■ **Problem requirements**
Quote the full listing word for word.

■ **Material for this task**
Simulation summary

At the SCAN level, CaPtGeSi₂ (space group I4mm) (with the lattice vectors of CaNiGeSi₂) shows a N(E) within ~0.2 eV of E_F of 0.233 states/eV per atom.
At the optB88-vdW level, intermetallic Pd₇Au (space group Fm3̄m) shows a N(E) within ~0.2 eV of E_F of 1.802 states/eV per atom.
At the vdW-DF-C09 level, NbReSeTe3 (space group P3m1) shows a N(E) within ~0.2 eV of E_F of 0.811 states/eV per atom.
According to SCAN+rVV10, Zr₄CN₃ (space group R3̄m) (applied [0001]–[11̄00] shear of +4.5%) has a N(E) within ~0.2 eV of E_F of 0.287 states/eV per atom.
At the r²SCAN level, Y3CoAl3Sn2 (space group P-62m) shows a N(E) within ~0.2 eV of E_F of 0.327 states/eV per atom.
At the AM05 level, lanthanum platinum selenide (La₂PtSe) (space group R3̄m) shows a N(E) within ~0.2 eV of E_F of 0.634 states/eV per atom and a mean Fermi velocity ⟨v_F⟩ of 2.774 10⁵ m/s.
At the r²SCAN level, 1T-vanadium disulfide (space group P3̄m1) (applied [112̄0]–[0001] shear of +2.25%) shows a N(E) within ~0.2 eV of E_F of 0.337 states/eV per atom, a mean Fermi velocity ⟨v_F⟩ of 1.500 10⁵ m/s, a spin polarisation near the Fermi level of 69.45 % and a maximum local spin moment of 1.093 Bohr magnetons.
According to GGA-PBEsol, intermetallic Mo₂Co₃Cu (space group P6̄m2) (remark: doubtful: two programs disagree under PBEsol) has a N(E) within ~0.2 eV of E_F of 0.939 states/eV per atom.
At the HSE level, Zr4W (space group I4/m) (on the lattice of Ta4W) shows a N(E) within ~0.2 eV of E_F of 0.831 states/eV per atom.
At the r2SCAN+SOC level, Cu2HgSnSe2Te2 (space group Fmm2) shows a N(E) within ~0.2 eV of E_F of 0.067 states/eV per atom.
According to r²SCAN, intermetallic CaYPt₂ (space group P4/mmm) has a N(E) within ~0.2 eV of E_F of 0.411 states/eV per atom and a mean Fermi velocity ⟨v_F⟩ of 7.285 10⁵ m/s.
According to optB86b-vdW, cadmium mercury oxide (Cd₃HgO₄) (space group Pm3̄m) has a N(E) within ~0.2 eV of E_F of 0.123 states/eV per atom.
According to HISS+SOC, intermetallic Nb₄Ru₃Mo₂ (space group P3̄m1) (remark: doubtful: the average over energy may be far from the value at the Fermi level itself, and can even change the other way) has a N(E) within ~0.2 eV of E_F of 0.525 states/eV per atom.
At the r²SCAN level, intermetallic BaMgCu (space group P4/nmm) shows a N(E) within ~0.2 eV of E_F of 0.726 states/eV per atom, an orientationally averaged unscreened plasma frequency of 4.061 eV, an in-plane Drude plasma frequency of 4.458 eV, an ω_p ∥ c of 3.119 eV, an orientationally averaged ρλ figure of merit of 15.82 10⁻¹⁶ Ω m² and a ρ_0λ within the basal plane of 13.50 10⁻¹⁶ Ω m².
At the DFT-LDA level, Sc2NbSi2 (space group P4/mbm) shows a N(E) within ~0.2 eV of E_F of 0.741 states/eV per atom.
According to DFT-LDA, MoP₂ (molybdenum diphosphide) (space group Cmc2₁) (biaxial ε_∥ = +1%, (100) plane) has a N(E) within ~0.2 eV of E_F of 0.163 states/eV per atom, a strain-induced change in total energy of 3.653 meV per atom and an average in-plane normal stress (+ tensile, − compressive) of 4.154 GPa.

■ **The answer**
Simulation summary

At the SCAN level, CaPtGeSi₂ (space group I4mm) (with the lattice vectors of CaNiGeSi₂) shows a N(E) within ~0.2 eV of E_F of 0.233 states/eV per atom.
At the optB88-vdW level, intermetallic Pd₇Au (space group Fm3̄m) shows a N(E) within ~0.2 eV of E_F of 1.802 states/eV per atom.
At the vdW-DF-C09 level, NbReSeTe3 (space group P3m1) shows a N(E) within ~0.2 eV of E_F of 0.811 states/eV per atom.
According to SCAN+rVV10, Zr₄CN₃ (space group R3̄m) (applied [0001]–[11̄00] shear of +4.5%) has a N(E) within ~0.2 eV of E_F of 0.287 states/eV per atom.
At the r²SCAN level, Y3CoAl3Sn2 (space group P-62m) shows a N(E) within ~0.2 eV of E_F of 0.327 states/eV per atom.
At the AM05 level, lanthanum platinum selenide (La₂PtSe) (space group R3̄m) shows a N(E) within ~0.2 eV of E_F of 0.634 states/eV per atom and a mean Fermi velocity ⟨v_F⟩ of 2.774 10⁵ m/s.
At the r²SCAN level, 1T-vanadium disulfide (space group P3̄m1) (applied [112̄0]–[0001] shear of +2.25%) shows a N(E) within ~0.2 eV of E_F of 0.337 states/eV per atom, a mean Fermi velocity ⟨v_F⟩ of 1.500 10⁵ m/s, a spin polarisation near the Fermi level of 69.45 % and a maximum local spin moment of 1.093 Bohr magnetons.
According to GGA-PBEsol, intermetallic Mo₂Co₃Cu (space group P6̄m2) (remark: doubtful: two programs disagree under PBEsol) has a N(E) within ~0.2 eV of E_F of 0.939 states/eV per atom.
At the HSE level, Zr4W (space group I4/m) (on the lattice of Ta4W) shows a N(E) within ~0.2 eV of E_F of 0.831 states/eV per atom.
At the r2SCAN+SOC level, Cu2HgSnSe2Te2 (space group Fmm2) shows a N(E) within ~0.2 eV of E_F of 0.067 states/eV per atom.
According to r²SCAN, intermetallic CaYPt₂ (space group P4/mmm) has a N(E) within ~0.2 eV of E_F of 0.411 states/eV per atom and a mean Fermi velocity ⟨v_F⟩ of 7.285 10⁵ m/s.
According to optB86b-vdW, cadmium mercury oxide (Cd₃HgO₄) (space group Pm3̄m) has a N(E) within ~0.2 eV of E_F of 0.123 states/eV per atom.
According to HISS+SOC, intermetallic Nb₄Ru₃Mo₂ (space group P3̄m1) (remark: doubtful: the average over energy may be far from the value at the Fermi level itself, and can even change the other way) has a N(E) within ~0.2 eV of E_F of 0.525 states/eV per atom.
At the r²SCAN level, intermetallic BaMgCu (space group P4/nmm) shows a N(E) within ~0.2 eV of E_F of 0.726 states/eV per atom, an orientationally averaged unscreened plasma frequency of 4.061 eV, an in-plane Drude plasma frequency of 4.458 eV, an ω_p ∥ c of 3.119 eV, an orientationally averaged ρλ figure of merit of 15.82 10⁻¹⁶ Ω m² and a ρ_0λ within the basal plane of 13.50 10⁻¹⁶ Ω m².
At the DFT-LDA level, Sc2NbSi2 (space group P4/mbm) shows a N(E) within ~0.2 eV of E_F of 0.741 states/eV per atom.
According to DFT-LDA, MoP₂ (molybdenum diphosphide) (space group Cmc2₁) (biaxial ε_∥ = +1%, (100) plane) has a N(E) within ~0.2 eV of E_F of 0.163 states/eV per atom, a strain-induced change in total energy of 3.653 meV per atom and an average in-plane normal stress (+ tensile, − compressive) of 4.154 GPa.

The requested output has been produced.